DESCRIPTION OF THE TASK:
Below are some entries. Copy each line that holds the string "structures".

(Stored data)
______
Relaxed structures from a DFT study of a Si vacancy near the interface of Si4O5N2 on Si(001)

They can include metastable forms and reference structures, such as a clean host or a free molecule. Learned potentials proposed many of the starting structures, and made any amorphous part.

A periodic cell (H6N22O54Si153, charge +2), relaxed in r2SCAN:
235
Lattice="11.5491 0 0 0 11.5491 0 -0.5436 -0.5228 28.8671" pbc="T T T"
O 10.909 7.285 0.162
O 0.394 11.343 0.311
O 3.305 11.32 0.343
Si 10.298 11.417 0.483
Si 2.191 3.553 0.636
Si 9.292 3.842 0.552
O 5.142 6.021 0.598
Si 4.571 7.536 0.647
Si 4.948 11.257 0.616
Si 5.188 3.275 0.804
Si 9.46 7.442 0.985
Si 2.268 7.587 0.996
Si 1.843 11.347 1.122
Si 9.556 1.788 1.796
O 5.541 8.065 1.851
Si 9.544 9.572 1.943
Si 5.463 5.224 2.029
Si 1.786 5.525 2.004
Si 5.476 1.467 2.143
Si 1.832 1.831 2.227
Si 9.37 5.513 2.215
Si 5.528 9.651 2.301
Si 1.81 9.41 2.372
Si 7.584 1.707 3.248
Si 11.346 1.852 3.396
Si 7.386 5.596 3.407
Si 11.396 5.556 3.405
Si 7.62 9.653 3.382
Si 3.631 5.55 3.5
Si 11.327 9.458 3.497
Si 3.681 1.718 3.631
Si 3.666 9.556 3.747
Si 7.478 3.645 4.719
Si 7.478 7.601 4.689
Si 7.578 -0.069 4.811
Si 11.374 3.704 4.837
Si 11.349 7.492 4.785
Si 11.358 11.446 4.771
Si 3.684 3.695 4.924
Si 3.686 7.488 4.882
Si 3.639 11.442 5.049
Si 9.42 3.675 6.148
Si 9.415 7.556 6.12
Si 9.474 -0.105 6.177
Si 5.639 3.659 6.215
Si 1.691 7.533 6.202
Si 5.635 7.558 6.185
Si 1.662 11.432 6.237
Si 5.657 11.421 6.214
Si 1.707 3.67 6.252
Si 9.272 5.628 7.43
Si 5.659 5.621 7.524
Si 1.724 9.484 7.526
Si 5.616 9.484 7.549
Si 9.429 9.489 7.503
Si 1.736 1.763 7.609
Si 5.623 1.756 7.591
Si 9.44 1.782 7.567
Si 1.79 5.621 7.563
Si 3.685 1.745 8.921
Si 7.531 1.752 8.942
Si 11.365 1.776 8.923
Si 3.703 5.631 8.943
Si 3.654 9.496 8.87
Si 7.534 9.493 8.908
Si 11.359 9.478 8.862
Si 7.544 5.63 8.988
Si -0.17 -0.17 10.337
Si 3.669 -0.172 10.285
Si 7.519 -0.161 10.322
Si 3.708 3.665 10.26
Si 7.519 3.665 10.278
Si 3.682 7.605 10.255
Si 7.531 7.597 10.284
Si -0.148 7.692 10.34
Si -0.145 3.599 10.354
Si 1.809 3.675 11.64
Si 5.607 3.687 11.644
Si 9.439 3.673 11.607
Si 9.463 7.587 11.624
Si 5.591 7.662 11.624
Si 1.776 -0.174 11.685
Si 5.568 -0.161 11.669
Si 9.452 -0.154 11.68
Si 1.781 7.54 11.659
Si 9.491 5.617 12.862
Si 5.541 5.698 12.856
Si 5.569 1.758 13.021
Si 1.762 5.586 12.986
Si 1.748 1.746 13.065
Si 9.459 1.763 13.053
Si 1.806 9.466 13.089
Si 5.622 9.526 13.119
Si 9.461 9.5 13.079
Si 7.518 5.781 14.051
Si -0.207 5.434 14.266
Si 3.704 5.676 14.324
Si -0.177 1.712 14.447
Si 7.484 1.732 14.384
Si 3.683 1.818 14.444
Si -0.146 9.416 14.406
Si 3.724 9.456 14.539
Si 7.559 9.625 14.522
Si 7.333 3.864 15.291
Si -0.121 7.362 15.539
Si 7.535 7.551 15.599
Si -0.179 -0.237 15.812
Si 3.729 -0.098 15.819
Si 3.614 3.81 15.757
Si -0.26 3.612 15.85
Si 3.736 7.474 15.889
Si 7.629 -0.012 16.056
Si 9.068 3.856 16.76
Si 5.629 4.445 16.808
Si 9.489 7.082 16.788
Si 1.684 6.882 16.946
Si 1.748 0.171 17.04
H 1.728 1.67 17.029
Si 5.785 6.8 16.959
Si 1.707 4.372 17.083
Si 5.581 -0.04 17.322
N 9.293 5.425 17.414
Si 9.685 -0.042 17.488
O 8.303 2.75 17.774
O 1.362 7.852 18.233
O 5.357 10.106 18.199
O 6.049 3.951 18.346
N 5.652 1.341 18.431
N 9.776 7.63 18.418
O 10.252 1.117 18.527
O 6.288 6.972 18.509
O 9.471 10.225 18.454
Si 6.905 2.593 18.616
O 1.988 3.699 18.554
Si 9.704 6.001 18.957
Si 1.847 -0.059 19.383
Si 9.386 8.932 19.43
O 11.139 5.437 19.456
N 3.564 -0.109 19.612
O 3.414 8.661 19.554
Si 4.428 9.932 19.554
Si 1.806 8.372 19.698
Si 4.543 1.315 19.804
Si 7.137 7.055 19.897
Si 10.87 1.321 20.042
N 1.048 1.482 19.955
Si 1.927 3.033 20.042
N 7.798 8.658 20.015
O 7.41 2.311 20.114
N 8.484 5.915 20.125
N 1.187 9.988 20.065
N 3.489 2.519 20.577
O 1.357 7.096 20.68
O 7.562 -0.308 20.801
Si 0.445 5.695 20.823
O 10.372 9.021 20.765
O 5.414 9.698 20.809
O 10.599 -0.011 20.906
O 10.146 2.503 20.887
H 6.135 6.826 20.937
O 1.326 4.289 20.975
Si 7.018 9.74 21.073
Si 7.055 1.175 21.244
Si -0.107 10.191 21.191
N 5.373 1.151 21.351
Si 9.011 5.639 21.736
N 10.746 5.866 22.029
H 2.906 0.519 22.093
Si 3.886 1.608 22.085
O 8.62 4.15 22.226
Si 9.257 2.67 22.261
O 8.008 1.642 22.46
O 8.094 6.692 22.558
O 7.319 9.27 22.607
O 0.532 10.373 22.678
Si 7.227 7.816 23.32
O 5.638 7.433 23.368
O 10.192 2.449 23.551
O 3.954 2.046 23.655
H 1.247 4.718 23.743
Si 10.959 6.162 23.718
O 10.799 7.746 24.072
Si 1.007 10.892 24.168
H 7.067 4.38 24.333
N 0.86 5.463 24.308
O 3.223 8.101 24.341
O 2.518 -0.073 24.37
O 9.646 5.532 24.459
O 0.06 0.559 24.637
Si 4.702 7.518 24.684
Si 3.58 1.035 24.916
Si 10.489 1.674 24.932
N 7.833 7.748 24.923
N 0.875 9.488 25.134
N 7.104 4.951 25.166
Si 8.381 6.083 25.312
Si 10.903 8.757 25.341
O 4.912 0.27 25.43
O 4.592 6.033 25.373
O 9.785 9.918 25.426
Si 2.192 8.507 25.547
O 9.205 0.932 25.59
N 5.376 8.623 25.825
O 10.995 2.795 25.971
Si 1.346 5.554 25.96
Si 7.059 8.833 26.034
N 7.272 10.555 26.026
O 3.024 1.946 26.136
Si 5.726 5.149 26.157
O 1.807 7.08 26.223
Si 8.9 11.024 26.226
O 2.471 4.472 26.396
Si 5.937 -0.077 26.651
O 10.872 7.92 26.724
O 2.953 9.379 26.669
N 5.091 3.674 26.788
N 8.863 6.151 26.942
______
ANSWER AREA:
Relaxed structures from a DFT study of a Si vacancy near the interface of Si4O5N2 on Si(001)
They can include metastable forms and reference structures, such as a clean host or a free molecule. Learned potentials proposed many of the starting structures, and made any amorphous part.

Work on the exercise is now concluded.